Exercise goal —
Would you return the lines between the one holding "Si 2.856 8.229 9.528" and the one holding "O 9.03 4.163 19.738", inclusive, and only those, exactly as they stand in the listing below?

▬▬▬▬▬▬▬▬▬▬

Relaxed structures: amorphous SiO2/HfO2 with an oxide layer of 75% Sc and 25% Hg

Each slab has the added oxide between SiO2 below and HfO2 above. Learned potentials melted, quenched and relaxed it. DFT then relaxed only its middle, for up to 12 steps.

A slab (Hf24Hg2O107Sc6Si24), relaxed in r2SCAN:
163
Lattice="10.5 0 0 0 10.5 0 0 0 29" pbc="T T F"
O 1.678 7.81 5.276
O 2.26 10.498 5.508
O 1.025 2.388 5.718
O 9.948 6.637 5.741
O 1.518 5.007 5.773
O 4.038 8.484 5.928
O 7.526 5.428 6.047
Si 2.509 8.99 6.034
Si 1.042 6.544 6.057
Si 2.102 1.363 6.383
O 3.497 2.172 6.373
O 5.747 3.474 6.448
O 5.216 6.1 6.408
O 5.687 0.768 6.533
Si 0.705 3.779 6.493
O 9.637 4.157 6.466
Si 9.001 5.64 6.595
Si 6.244 4.941 6.894
Si 4.938 7.596 6.936
Si 4.978 2.168 6.988
O 6.199 8.6 7.208
O 2.074 9.091 7.586
O 1.365 6.654 7.656
Si 6.011 10.142 7.675
O 1.629 1.094 7.932
O 0.963 3.523 8.095
O 8.922 6.267 8.087
O 7.383 0.137 8.342
O 4.189 7.248 8.304
O 9.574 1.588 8.392
O 6.573 4.87 8.501
O 4.911 2.234 8.631
Si 1.471 7.997 8.582
Si 0.591 2.062 8.735
O 4.709 10.22 8.7
O 10.448 8.305 9.009
Si 8.236 1.189 9.211
Si 6.046 3.371 9.246
Si 9.46 7.032 9.405
O 7.412 2.552 9.471
Si 3.849 7.356 9.87
O 2.32 7.878 9.933
O 0.871 2.133 10.332
O 8.096 7.282 10.271
Si 4.652 10.046 10.343
O 10.433 6.161 10.389
O 3.822 5.888 10.504
O 8.768 0.56 10.594
O 5.379 3.743 10.636
O 4.806 8.425 10.613
O 3.244 0.064 10.915
O 5.886 0.292 11.131
Si 4.825 5.032 11.416
Si 7.571 6.515 11.634
O 6.069 5.987 11.698
Si 0.9 2.685 11.849
O 8.553 5.2 11.869
Si 10.162 5.547 11.868
O 0.596 4.248 11.998
Si 8.999 0.783 12.152
O 10.098 1.945 12.583
O 2.3 2.389 12.599
Si 6.032 0.856 12.667
O 4.009 4.472 12.677
Hg 2.561 9.981 12.693
O 7.626 1.476 12.79
O 7.714 7.564 12.813
O 9.517 9.931 12.815
O 4.939 2.023 12.879
O 10.405 6.525 13.14
Si 3.699 2.982 13.293
Hf 9.256 8.207 13.79
O 5.95 10.272 13.793
O 1.701 9.455 14.402
Sc 8.564 2.846 14.454
O 3.542 3.192 14.85
O 10.015 3.958 15.062
O 2.323 6.557 15.099
O 7.066 3.801 15.169
O 8.077 8.867 15.225
Sc 0.411 5.825 15.348
Hg 0.073 10.489 15.307
O 4.305 8.768 15.392
O 10.369 7.814 15.496
Sc 6.142 9.354 15.524
O 8.087 6.25 15.571
Sc 3.425 4.956 15.758
O 5.39 5.832 15.842
O 9.149 1.556 15.886
Si 6.896 5.211 15.933
Hf 2.583 8.313 16.017
O 1.385 1.495 16.396
O 1.547 4.565 16.471
Hf 0.308 3.093 16.832
O 6.675 0.39 16.866
Hf 8.774 7.715 16.874
O 10.121 6.121 17.384
O 9.404 9.748 17.419
O 6.799 8.08 17.509
O 1.459 9.455 17.505
O 6.978 5.029 17.601
O 3.886 4.679 17.702
O 3.415 7.333 17.658
Hf 8.417 1.053 17.839
O 3.854 10.074 17.898
Sc 5.142 6.236 17.991
Hf 2.263 0.888 18.086
O 9.225 2.867 18.133
Hf 5.372 0.813 18.303
O 1.549 2.775 18.602
O 3.922 2.051 18.707
O 6.869 2.097 18.857
O 9 7.78 19.141
Sc 3.208 8.486 19.232
Hf 0.015 9.33 19.166
Hf 3.175 3.853 19.291
Hf 7.247 3.999 19.306
Hf 0.03 6.117 19.293
O 1.224 7.737 19.478
Hf 6.909 8.476 19.506
O 5.225 7.532 19.61
O 8.805 0.014 19.712
O 5.399 4.799 19.767
O 1.751 5.181 19.831
O 5.736 10.156 19.789
O 1.665 10.477 19.8
O 8.796 5.159 19.877
O 0.054 3.837 21.482
O 3.551 3.836 21.478
O 7.054 3.836 21.48
O 0.054 9.091 21.466
O 3.553 9.086 21.467
O 7.05 9.088 21.468
O 0.053 1.117 21.663
O 3.552 1.112 21.662
O 7.053 1.113 21.666
O 0.053 6.363 21.662
O 3.553 6.36 21.673
O 7.054 6.36 21.671
Hf 8.803 -0.001 21.948
Hf 1.802 10.498 21.949
Hf 5.301 10.496 21.948
Hf 1.802 5.245 21.962
Hf 5.303 5.246 21.963
Hf 8.804 5.245 21.964
Hf 0.054 7.833 23.049
Hf 0.053 2.579 23.061
Hf 3.553 2.578 23.058
Hf 7.053 2.578 23.06
Hf 3.553 7.834 23.054
Hf 7.054 7.835 23.054
O 1.804 3.872 23.434
O 5.301 3.871 23.433
O 8.802 3.871 23.436
O 1.802 9.124 23.42
O 5.301 9.125 23.421
O 8.799 9.124 23.417
O 1.803 1.429 23.48
O 5.301 1.429 23.478
O 8.803 1.429 23.482
O 1.798 6.684 23.484
O 5.303 6.684 23.487
O 8.807 6.685 23.484

A slab (Hf24Hg2O107Sc6Si24), relaxed in r2SCAN:
163
Lattice="10.5 0 0 0 10.5 0 0 0 29" pbc="T T F"
O 5.72 2.302 5.426
O 0.426 2.668 5.361
O 3.056 2.138 5.483
O 8.345 2.953 5.513
O 6.562 4.777 5.991
Si 6.883 3.196 6.121
Si 9.728 3.36 6.221
Si 4.426 1.811 6.274
Si 1.737 2.535 6.316
O 10.031 4.957 6.346
O 4.343 6.039 6.316
O 3.531 8.483 6.394
O 1.696 6.511 6.495
O 4.562 0.267 6.65
Si 3.181 6.99 6.896
Si 5.746 5.693 7.04
O 1.871 3.975 7.085
Si 0.891 5.282 7.186
O 1.403 1.349 7.393
O 6.633 6.939 7.528
Si 4.098 9.515 7.517
O 4.299 2.592 7.697
O 6.863 2.815 7.716
O 9.836 2.84 7.776
O 9.449 0.381 8.25
Si 0.095 1.511 8.348
O 5.412 4.876 8.402
O 5.341 8.984 8.406
Si 5.512 3.273 8.516
O 3.284 7.019 8.53
O 7.892 8.933 8.578
O 0.522 5.616 8.725
Si 6.588 8.017 8.732
O 2.936 9.624 8.668
Si 8.687 10.085 9.427
Si 2.856 8.229 9.528
O 0.462 1.545 9.901
O 5.458 2.803 10.019
O 1.418 7.724 9.998
Si 0.56 6.352 10.156
O 6.609 7.33 10.201
O 9.855 9.469 10.357
O 7.815 0.562 10.477
O 9.648 6.93 10.694
O 3.832 8.326 10.784
O 5.939 5.083 11.316
O 1.125 5.347 11.328
Si 5.584 3.535 11.439
Si 0.39 1.504 11.507
Si 9.782 8.351 11.533
Si 6.488 6.575 11.634
O 1.881 2.137 11.742
Si 7.926 1.407 11.895
O 9.392 2.161 11.872
O 4.126 3.551 12.119
O 6.676 2.525 12.156
Si 4.427 8.724 12.221
O 4.969 10.215 12.346
O 0.626 8.145 12.437
O 0.403 0.22 12.505
O 7.786 6.257 12.517
O 8.546 8.719 12.455
O 5.533 7.545 12.559
Si 2.855 2.84 12.797
Si 1.014 5.196 12.951
O 7.598 0.596 13.288
O 3.207 8.57 13.302
O 1.773 3.856 13.479
O 9.987 5.178 13.48
Si 1.75 7.923 13.555
O 1.899 6.324 13.707
Sc 5.572 0.892 13.805
O 3.545 1.909 13.935
Si 8.511 5.793 13.891
Sc 7.893 9.184 14.203
Hg 1.233 0.519 14.309
O 7.532 4.651 14.51
O 8.756 7.141 14.816
O 5.96 9.653 14.949
O 1.279 8.543 14.963
O 5.729 2.411 15.34
O 9.068 9.66 15.786
O 9.081 1.858 15.868
Hf 7.566 3.189 15.88
Hg 4.979 8.154 15.935
O 2.187 1.065 16.021
Sc 3.683 2.643 15.951
Sc 10.252 8.042 16.04
O 2.125 3.987 16.205
Sc 0.315 3.076 16.271
O 9.358 4.4 16.277
O 4.173 6.843 17.322
Hf 8.96 0.409 17.41
O 0.285 6.625 17.466
O 7.179 1.55 17.551
O 0.505 9.347 17.64
O 0.319 1.441 17.705
O 4.021 1.575 17.687
O 7.237 4.115 17.699
O 4.076 4.232 17.764
O 7.492 6.666 17.776
O 3.913 9.563 17.798
Hf 2.206 5.239 17.923
O 7.322 9.549 17.874
Hf 2.125 0.271 17.968
O 0.472 4.089 18.128
Hf 9.113 5.412 18.053
Hf 5.648 0.255 18.209
Sc 5.712 5.579 18.179
O 2.239 6.935 19.165
Hf 7.337 2.812 19.338
Hf 3.954 2.906 19.341
Hf 0.414 8.103 19.275
Hf 3.917 8.104 19.267
Hf 7.524 8.095 19.302
O 8.993 1.616 19.359
O 2.149 1.702 19.429
Hf 0.257 2.601 19.438
O 9.27 6.896 19.534
O 5.63 7.02 19.536
O 5.653 1.657 19.651
O 9.03 4.163 19.738
O 2.371 4.286 19.738
O 9.227 9.397 19.719
O 2.14 9.466 19.73
O 5.682 4.214 19.799
O 5.615 9.5 19.788
O 0.417 3.064 21.434
O 3.919 3.064 21.431
O 7.427 3.062 21.435
O 0.417 8.315 21.424
O 3.918 8.316 21.424
O 7.422 8.311 21.426
O 0.417 0.342 21.618
O 3.921 0.342 21.62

▬▬▬▬▬▬▬▬▬▬

Solution to the problem —
Si 2.856 8.229 9.528
O 0.462 1.545 9.901
O 5.458 2.803 10.019
O 1.418 7.724 9.998
Si 0.56 6.352 10.156
O 6.609 7.33 10.201
O 9.855 9.469 10.357
O 7.815 0.562 10.477
O 9.648 6.93 10.694
O 3.832 8.326 10.784
O 5.939 5.083 11.316
O 1.125 5.347 11.328
Si 5.584 3.535 11.439
Si 0.39 1.504 11.507
Si 9.782 8.351 11.533
Si 6.488 6.575 11.634
O 1.881 2.137 11.742
Si 7.926 1.407 11.895
O 9.392 2.161 11.872
O 4.126 3.551 12.119
O 6.676 2.525 12.156
Si 4.427 8.724 12.221
O 4.969 10.215 12.346
O 0.626 8.145 12.437
O 0.403 0.22 12.505
O 7.786 6.257 12.517
O 8.546 8.719 12.455
O 5.533 7.545 12.559
Si 2.855 2.84 12.797
Si 1.014 5.196 12.951
O 7.598 0.596 13.288
O 3.207 8.57 13.302
O 1.773 3.856 13.479
O 9.987 5.178 13.48
Si 1.75 7.923 13.555
O 1.899 6.324 13.707
Sc 5.572 0.892 13.805
O 3.545 1.909 13.935
Si 8.511 5.793 13.891
Sc 7.893 9.184 14.203
Hg 1.233 0.519 14.309
O 7.532 4.651 14.51
O 8.756 7.141 14.816
O 5.96 9.653 14.949
O 1.279 8.543 14.963
O 5.729 2.411 15.34
O 9.068 9.66 15.786
O 9.081 1.858 15.868
Hf 7.566 3.189 15.88
Hg 4.979 8.154 15.935
O 2.187 1.065 16.021
Sc 3.683 2.643 15.951
Sc 10.252 8.042 16.04
O 2.125 3.987 16.205
Sc 0.315 3.076 16.271
O 9.358 4.4 16.277
O 4.173 6.843 17.322
Hf 8.96 0.409 17.41
O 0.285 6.625 17.466
O 7.179 1.55 17.551
O 0.505 9.347 17.64
O 0.319 1.441 17.705
O 4.021 1.575 17.687
O 7.237 4.115 17.699
O 4.076 4.232 17.764
O 7.492 6.666 17.776
O 3.913 9.563 17.798
Hf 2.206 5.239 17.923
O 7.322 9.549 17.874
Hf 2.125 0.271 17.968
O 0.472 4.089 18.128
Hf 9.113 5.412 18.053
Hf 5.648 0.255 18.209
Sc 5.712 5.579 18.179
O 2.239 6.935 19.165
Hf 7.337 2.812 19.338
Hf 3.954 2.906 19.341
Hf 0.414 8.103 19.275
Hf 3.917 8.104 19.267
Hf 7.524 8.095 19.302
O 8.993 1.616 19.359
O 2.149 1.702 19.429
Hf 0.257 2.601 19.438
O 9.27 6.896 19.534
O 5.63 7.02 19.536
O 5.653 1.657 19.651
O 9.03 4.163 19.738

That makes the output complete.